→ Directions:
In the data that follows, each entry is to be restated exactly.

→ Saved data entries:
====

# Approximate values from a learned model

At the ML-DFT-r2SCAN level, TiSi (space group Cmcm) shows a mean linear thermal expansion at 300 K of 8.2 ppm/K.

At the ML-DFT-r2SCAN level, intermetallic Ca2Cu7Al3 (space group P2/m) shows a bulk modulus of 95 GPa.

According to ML-DFT-r2SCAN, the (100) facet of NaBH4 (sodium tetrahydridoborate) (space group P42/m) has an ionization energy of 7.45 eV.

At the ML-r2SCAN+rVV10 level, the (0001) surface of Ni2ThCl6 (space group P-3) shows an ionization energy of 5.78 eV.

At the ML-r2SCAN with HSE06 band edges level, c-BN(110) with a Nb3Te4 overlayer (remark: this method failed a lab check) shows an electron barrier of 2.80 eV.

At the ML-r2SCAN+rVV10 with HSE06 band edges level, Pt(111) in contact with anatase-structured TiO2(001) shows an electron barrier of 0.76 eV.

At the ML-DFT-r2SCAN level, intermetallic YScNi (space group C2/m) shows a formation energy of -0.26 eV/atom.

At the ML-DFT-r2SCAN level, magnesium zinc beryllium oxide (MgZnBeO3) (space group Pmn21) shows a predicted band gap of 3.48 eV.

At the ML-r2SCAN+rVV10 level, ScAsB5(100) surface (space group C2) shows an ionization energy of 4.71 eV.

At the ML-r2SCAN+rVV10 level, monolayer HfSe2 on ZrSiS shows a unrelaxed work of separation of 0.27 J/m².

At the ML-r2SCAN+rVV10 level, rubidium barium protactinium sulfide (Rb2BaPa2S7) (space group I4/mmm) shows a predicted band gap of 1.58 eV.

At the ML-DFT-r2SCAN level, cesium neptunium oxide (Cs3NpO4) (space group P2/c) shows a hole mass of 17.8 m_e.

According to ML-DFT-r2SCAN, intermetallic Ca4Nb7Zn7Cu2 (space group P63/mmc) has a plasma frequency of 2.24 eV.

At the ML-r2SCAN with HSE06 band edges level, O incorporated on the N sublattice (O(N)) in strontium chromium nitride (Sr2CrN3) (space group P-1) (remark: further charges may be stable) shows a transition level above valence band (+1/0) of 1.17 eV.

According to ML-r2SCAN+rVV10, amorphous Co67Hf20Sb13 oxide (remark: a learned potential made the glass) has a density of 6.74 g/cm³.

According to ML-DFT-r2SCAN, amorphous As39Al32Y29 oxide (remark: a learned potential made the glass) has a formation energy of -2.86 eV/atom.

At the ML-DFT-r2SCAN level, intermetallic TaMo2Fe9 (space group R-3m) shows a plasma frequency of 2.71 eV.

According to ML-DFT-HSE06, ZnAg2SiSe2Te2 (space group C2/c) has an electronic permittivity of 7.40.

At the ML-DFT-HSE06 level, AuBa2N2F (space group Pnma) shows an electronic permittivity of 5.15.

According to ML-r2SCAN+rVV10, Te0.68Zr0.32O1.02N0.65 glass (remark: a learned potential made the glass) has a formation energy of -1.39 eV/atom.

According to ML-RPBE, the (001) surface of CrSi2Te4 (space group C2/m) has an adsorption energy of H by RPBE of 0.51 eV.

According to ML-r2SCAN0, Ba2TeF6 (space group P42/mnm) has an electronic permittivity of 2.37.

At the ML-r2SCAN+U level, RhCo3O4F4(100) surface (space group P42/m) shows an ionization energy of 6.95 eV.

At the ML-HSE06 with spin–orbit coupling level, the InAlSb (In fraction 0.875)/InSb heterojunction on a (001) Hg0.3125Mg0.6875Te substrate (remark: this method failed a lab check) shows an electron barrier from the first layer into the second of -0.14 eV.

====

→ Result of this task:
# Approximate values from a learned model

At the ML-DFT-r2SCAN level, TiSi (space group Cmcm) shows a mean linear thermal expansion at 300 K of 8.2 ppm/K.

At the ML-DFT-r2SCAN level, intermetallic Ca2Cu7Al3 (space group P2/m) shows a bulk modulus of 95 GPa.

According to ML-DFT-r2SCAN, the (100) facet of NaBH4 (sodium tetrahydridoborate) (space group P42/m) has an ionization energy of 7.45 eV.

At the ML-r2SCAN+rVV10 level, the (0001) surface of Ni2ThCl6 (space group P-3) shows an ionization energy of 5.78 eV.

At the ML-r2SCAN with HSE06 band edges level, c-BN(110) with a Nb3Te4 overlayer (remark: this method failed a lab check) shows an electron barrier of 2.80 eV.

At the ML-r2SCAN+rVV10 with HSE06 band edges level, Pt(111) in contact with anatase-structured TiO2(001) shows an electron barrier of 0.76 eV.

At the ML-DFT-r2SCAN level, intermetallic YScNi (space group C2/m) shows a formation energy of -0.26 eV/atom.

At the ML-DFT-r2SCAN level, magnesium zinc beryllium oxide (MgZnBeO3) (space group Pmn21) shows a predicted band gap of 3.48 eV.

At the ML-r2SCAN+rVV10 level, ScAsB5(100) surface (space group C2) shows an ionization energy of 4.71 eV.

At the ML-r2SCAN+rVV10 level, monolayer HfSe2 on ZrSiS shows a unrelaxed work of separation of 0.27 J/m².

At the ML-r2SCAN+rVV10 level, rubidium barium protactinium sulfide (Rb2BaPa2S7) (space group I4/mmm) shows a predicted band gap of 1.58 eV.

At the ML-DFT-r2SCAN level, cesium neptunium oxide (Cs3NpO4) (space group P2/c) shows a hole mass of 17.8 m_e.

According to ML-DFT-r2SCAN, intermetallic Ca4Nb7Zn7Cu2 (space group P63/mmc) has a plasma frequency of 2.24 eV.

At the ML-r2SCAN with HSE06 band edges level, O incorporated on the N sublattice (O(N)) in strontium chromium nitride (Sr2CrN3) (space group P-1) (remark: further charges may be stable) shows a transition level above valence band (+1/0) of 1.17 eV.

According to ML-r2SCAN+rVV10, amorphous Co67Hf20Sb13 oxide (remark: a learned potential made the glass) has a density of 6.74 g/cm³.

According to ML-DFT-r2SCAN, amorphous As39Al32Y29 oxide (remark: a learned potential made the glass) has a formation energy of -2.86 eV/atom.

At the ML-DFT-r2SCAN level, intermetallic TaMo2Fe9 (space group R-3m) shows a plasma frequency of 2.71 eV.

According to ML-DFT-HSE06, ZnAg2SiSe2Te2 (space group C2/c) has an electronic permittivity of 7.40.

At the ML-DFT-HSE06 level, AuBa2N2F (space group Pnma) shows an electronic permittivity of 5.15.

According to ML-r2SCAN+rVV10, Te0.68Zr0.32O1.02N0.65 glass (remark: a learned potential made the glass) has a formation energy of -1.39 eV/atom.

According to ML-RPBE, the (001) surface of CrSi2Te4 (space group C2/m) has an adsorption energy of H by RPBE of 0.51 eV.

According to ML-r2SCAN0, Ba2TeF6 (space group P42/mnm) has an electronic permittivity of 2.37.

At the ML-r2SCAN+U level, RhCo3O4F4(100) surface (space group P42/m) shows an ionization energy of 6.95 eV.

At the ML-HSE06 with spin–orbit coupling level, the InAlSb (In fraction 0.875)/InSb heterojunction on a (001) Hg0.3125Mg0.6875Te substrate (remark: this method failed a lab check) shows an electron barrier from the first layer into the second of -0.14 eV.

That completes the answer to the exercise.